The output is the lines below from the one with "- ScMoRu2 (Fm-3m, no." through the one with "- Re2N (P63/mmc, no.", both included, printed exactly and with no other line.

## Saved entries
━━━

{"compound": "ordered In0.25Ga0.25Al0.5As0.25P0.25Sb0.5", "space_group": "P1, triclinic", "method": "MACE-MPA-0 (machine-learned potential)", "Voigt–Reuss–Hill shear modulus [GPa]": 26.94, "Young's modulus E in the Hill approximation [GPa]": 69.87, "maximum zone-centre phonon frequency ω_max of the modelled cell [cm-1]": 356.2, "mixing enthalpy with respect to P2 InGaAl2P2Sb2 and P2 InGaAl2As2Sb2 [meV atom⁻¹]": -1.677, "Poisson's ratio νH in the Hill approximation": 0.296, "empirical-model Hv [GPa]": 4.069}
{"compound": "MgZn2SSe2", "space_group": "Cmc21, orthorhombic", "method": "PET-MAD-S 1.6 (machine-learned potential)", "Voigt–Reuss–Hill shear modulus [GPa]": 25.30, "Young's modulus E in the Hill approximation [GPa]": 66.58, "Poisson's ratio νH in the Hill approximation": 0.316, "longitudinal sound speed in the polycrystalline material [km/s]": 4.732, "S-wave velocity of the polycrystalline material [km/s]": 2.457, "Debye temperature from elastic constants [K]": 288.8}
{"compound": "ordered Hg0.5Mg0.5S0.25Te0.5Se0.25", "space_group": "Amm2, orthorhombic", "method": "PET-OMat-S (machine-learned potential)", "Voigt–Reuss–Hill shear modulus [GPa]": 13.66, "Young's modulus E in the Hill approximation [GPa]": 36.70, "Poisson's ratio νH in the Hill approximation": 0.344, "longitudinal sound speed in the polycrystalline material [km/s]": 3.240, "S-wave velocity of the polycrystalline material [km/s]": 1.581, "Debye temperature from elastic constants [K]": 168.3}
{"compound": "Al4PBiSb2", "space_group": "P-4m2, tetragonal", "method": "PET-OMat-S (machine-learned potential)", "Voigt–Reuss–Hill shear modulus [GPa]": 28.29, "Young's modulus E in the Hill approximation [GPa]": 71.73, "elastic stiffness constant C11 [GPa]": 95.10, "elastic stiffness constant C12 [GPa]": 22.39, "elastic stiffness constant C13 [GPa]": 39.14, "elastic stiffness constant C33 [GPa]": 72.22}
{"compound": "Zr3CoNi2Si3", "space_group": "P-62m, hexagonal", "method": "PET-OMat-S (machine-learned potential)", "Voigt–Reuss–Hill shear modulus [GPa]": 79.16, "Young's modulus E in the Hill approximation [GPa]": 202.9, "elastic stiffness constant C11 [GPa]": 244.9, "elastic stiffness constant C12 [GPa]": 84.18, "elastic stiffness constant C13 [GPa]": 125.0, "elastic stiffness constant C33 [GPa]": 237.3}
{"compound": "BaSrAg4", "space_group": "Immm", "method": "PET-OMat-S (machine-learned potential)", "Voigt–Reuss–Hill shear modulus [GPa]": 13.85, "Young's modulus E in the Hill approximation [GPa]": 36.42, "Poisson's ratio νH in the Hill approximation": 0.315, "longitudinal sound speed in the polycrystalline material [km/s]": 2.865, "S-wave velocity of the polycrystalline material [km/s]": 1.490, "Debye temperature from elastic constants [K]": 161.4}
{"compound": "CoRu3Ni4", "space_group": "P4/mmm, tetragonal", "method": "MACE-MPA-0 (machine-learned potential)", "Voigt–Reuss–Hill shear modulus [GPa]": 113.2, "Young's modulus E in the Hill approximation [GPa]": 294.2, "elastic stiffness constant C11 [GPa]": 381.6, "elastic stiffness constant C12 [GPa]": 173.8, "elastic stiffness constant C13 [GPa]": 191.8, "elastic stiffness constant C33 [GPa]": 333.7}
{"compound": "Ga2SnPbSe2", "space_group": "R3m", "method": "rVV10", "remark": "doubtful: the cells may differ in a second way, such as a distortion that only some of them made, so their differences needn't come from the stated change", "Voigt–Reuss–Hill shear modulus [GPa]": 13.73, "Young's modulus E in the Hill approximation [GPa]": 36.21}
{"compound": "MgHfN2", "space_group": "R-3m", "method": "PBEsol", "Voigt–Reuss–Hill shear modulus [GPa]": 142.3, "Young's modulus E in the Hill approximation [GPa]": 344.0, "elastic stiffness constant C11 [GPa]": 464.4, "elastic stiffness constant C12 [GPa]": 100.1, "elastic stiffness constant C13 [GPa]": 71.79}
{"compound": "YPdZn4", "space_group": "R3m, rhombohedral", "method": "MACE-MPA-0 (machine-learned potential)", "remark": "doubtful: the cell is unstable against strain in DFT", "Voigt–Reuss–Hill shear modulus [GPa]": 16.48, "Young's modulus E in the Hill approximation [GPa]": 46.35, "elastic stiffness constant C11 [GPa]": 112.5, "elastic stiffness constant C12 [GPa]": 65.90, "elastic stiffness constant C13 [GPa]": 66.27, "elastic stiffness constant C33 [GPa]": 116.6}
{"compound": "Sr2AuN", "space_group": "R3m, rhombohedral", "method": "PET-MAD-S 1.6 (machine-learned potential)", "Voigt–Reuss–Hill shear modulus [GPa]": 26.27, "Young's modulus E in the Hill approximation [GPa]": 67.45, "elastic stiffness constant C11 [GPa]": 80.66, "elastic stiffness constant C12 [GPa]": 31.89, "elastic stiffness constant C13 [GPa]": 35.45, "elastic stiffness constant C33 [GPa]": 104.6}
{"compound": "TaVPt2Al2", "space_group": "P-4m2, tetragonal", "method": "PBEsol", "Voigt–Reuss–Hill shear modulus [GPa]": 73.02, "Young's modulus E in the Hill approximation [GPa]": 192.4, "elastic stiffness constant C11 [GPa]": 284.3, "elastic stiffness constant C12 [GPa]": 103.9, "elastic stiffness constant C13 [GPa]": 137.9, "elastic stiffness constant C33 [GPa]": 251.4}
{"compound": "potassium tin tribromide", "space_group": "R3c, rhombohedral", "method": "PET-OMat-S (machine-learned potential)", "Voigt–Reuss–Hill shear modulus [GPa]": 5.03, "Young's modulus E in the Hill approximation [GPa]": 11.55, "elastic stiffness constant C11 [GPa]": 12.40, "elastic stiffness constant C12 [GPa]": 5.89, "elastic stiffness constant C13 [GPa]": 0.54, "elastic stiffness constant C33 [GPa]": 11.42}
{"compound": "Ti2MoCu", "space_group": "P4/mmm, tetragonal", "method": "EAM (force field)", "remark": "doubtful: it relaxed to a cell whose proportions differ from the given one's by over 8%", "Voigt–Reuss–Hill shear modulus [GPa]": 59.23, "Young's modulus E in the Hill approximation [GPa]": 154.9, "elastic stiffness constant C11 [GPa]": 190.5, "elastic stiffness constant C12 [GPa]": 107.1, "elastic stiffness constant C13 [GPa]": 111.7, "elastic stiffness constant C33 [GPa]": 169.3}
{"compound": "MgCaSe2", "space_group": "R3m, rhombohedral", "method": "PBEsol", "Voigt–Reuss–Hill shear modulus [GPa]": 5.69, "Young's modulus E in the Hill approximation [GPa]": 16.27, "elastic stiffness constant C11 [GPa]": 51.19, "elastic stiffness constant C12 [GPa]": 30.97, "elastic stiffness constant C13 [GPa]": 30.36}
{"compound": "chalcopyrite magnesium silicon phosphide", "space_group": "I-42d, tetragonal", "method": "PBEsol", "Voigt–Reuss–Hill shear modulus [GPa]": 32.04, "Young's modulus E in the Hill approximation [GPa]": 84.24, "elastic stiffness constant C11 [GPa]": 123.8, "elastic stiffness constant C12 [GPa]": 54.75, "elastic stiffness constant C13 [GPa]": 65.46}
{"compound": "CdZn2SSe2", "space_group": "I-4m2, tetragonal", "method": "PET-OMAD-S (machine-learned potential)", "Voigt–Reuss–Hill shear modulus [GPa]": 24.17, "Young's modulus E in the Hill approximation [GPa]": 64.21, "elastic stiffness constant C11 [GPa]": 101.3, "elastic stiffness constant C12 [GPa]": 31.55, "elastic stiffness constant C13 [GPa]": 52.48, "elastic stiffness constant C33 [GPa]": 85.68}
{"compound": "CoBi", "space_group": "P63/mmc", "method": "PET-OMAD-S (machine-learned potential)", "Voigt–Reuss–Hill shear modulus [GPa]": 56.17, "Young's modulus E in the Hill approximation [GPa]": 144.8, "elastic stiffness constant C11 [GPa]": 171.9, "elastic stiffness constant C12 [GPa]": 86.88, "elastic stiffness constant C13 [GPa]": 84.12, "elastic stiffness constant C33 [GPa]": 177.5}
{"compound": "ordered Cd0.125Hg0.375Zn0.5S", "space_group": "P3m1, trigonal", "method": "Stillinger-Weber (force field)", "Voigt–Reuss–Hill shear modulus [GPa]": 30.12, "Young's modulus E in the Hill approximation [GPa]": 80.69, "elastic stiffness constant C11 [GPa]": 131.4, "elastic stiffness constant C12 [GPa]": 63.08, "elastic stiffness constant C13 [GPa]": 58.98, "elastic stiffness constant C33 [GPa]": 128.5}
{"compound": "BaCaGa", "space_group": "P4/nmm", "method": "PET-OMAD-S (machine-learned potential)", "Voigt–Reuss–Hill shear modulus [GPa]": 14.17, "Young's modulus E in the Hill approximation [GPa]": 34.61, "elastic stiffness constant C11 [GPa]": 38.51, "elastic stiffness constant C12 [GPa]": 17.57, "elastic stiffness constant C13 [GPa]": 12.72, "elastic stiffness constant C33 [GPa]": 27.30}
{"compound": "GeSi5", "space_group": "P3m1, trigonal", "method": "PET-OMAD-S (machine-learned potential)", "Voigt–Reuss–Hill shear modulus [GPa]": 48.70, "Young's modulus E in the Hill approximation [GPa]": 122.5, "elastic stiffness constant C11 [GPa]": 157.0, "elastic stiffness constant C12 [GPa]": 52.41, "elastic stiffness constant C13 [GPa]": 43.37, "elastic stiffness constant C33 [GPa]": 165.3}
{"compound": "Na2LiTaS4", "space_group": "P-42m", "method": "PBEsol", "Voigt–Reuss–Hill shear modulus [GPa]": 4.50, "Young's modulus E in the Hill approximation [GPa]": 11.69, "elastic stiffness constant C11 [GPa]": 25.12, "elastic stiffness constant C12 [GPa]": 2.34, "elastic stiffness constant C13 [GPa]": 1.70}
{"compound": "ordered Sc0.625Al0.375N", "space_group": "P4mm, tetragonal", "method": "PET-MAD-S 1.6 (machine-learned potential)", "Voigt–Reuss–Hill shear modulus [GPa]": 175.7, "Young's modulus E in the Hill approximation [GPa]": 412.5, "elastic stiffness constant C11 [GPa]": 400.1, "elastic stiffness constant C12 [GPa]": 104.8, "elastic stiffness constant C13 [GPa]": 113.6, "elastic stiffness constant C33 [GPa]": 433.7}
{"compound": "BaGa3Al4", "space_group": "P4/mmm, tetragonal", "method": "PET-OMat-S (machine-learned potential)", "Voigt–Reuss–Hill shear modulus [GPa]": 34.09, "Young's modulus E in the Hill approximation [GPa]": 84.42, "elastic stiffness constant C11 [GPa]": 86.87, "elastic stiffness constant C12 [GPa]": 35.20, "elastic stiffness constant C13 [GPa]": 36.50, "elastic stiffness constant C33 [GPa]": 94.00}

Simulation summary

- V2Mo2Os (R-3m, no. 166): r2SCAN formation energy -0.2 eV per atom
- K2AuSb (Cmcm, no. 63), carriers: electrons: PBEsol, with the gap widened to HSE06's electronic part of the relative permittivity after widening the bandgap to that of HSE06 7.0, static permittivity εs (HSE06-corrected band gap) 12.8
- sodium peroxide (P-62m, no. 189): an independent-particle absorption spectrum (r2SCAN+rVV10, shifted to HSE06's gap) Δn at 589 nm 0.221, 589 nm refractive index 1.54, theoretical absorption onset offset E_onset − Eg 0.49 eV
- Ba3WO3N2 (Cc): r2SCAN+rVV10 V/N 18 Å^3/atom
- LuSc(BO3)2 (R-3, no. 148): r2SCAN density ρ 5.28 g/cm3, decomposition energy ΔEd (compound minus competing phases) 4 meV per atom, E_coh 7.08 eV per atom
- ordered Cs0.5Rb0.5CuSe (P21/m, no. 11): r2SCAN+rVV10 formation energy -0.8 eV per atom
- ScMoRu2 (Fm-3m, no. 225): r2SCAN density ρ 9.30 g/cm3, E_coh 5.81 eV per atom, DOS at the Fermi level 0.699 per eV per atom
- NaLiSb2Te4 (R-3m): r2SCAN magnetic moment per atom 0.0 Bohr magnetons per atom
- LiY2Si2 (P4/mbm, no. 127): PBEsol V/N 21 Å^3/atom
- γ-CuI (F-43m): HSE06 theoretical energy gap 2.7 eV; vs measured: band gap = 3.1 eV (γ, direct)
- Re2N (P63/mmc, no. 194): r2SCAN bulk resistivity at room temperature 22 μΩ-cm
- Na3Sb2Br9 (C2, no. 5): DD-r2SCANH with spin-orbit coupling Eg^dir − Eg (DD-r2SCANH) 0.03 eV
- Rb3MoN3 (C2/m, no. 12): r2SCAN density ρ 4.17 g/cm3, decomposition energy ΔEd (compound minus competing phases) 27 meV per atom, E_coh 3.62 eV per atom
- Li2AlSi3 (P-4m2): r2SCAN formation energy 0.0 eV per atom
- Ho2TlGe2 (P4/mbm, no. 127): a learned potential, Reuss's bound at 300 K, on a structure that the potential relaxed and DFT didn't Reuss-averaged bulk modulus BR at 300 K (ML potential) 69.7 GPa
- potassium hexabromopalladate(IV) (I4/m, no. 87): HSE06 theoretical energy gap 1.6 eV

━━━

## Answer space
- ScMoRu2 (Fm-3m, no. 225): r2SCAN density ρ 9.30 g/cm3, E_coh 5.81 eV per atom, DOS at the Fermi level 0.699 per eV per atom
- NaLiSb2Te4 (R-3m): r2SCAN magnetic moment per atom 0.0 Bohr magnetons per atom
- LiY2Si2 (P4/mbm, no. 127): PBEsol V/N 21 Å^3/atom
- γ-CuI (F-43m): HSE06 theoretical energy gap 2.7 eV; vs measured: band gap = 3.1 eV (γ, direct)
- Re2N (P63/mmc, no. 194): r2SCAN bulk resistivity at room temperature 22 μΩ-cm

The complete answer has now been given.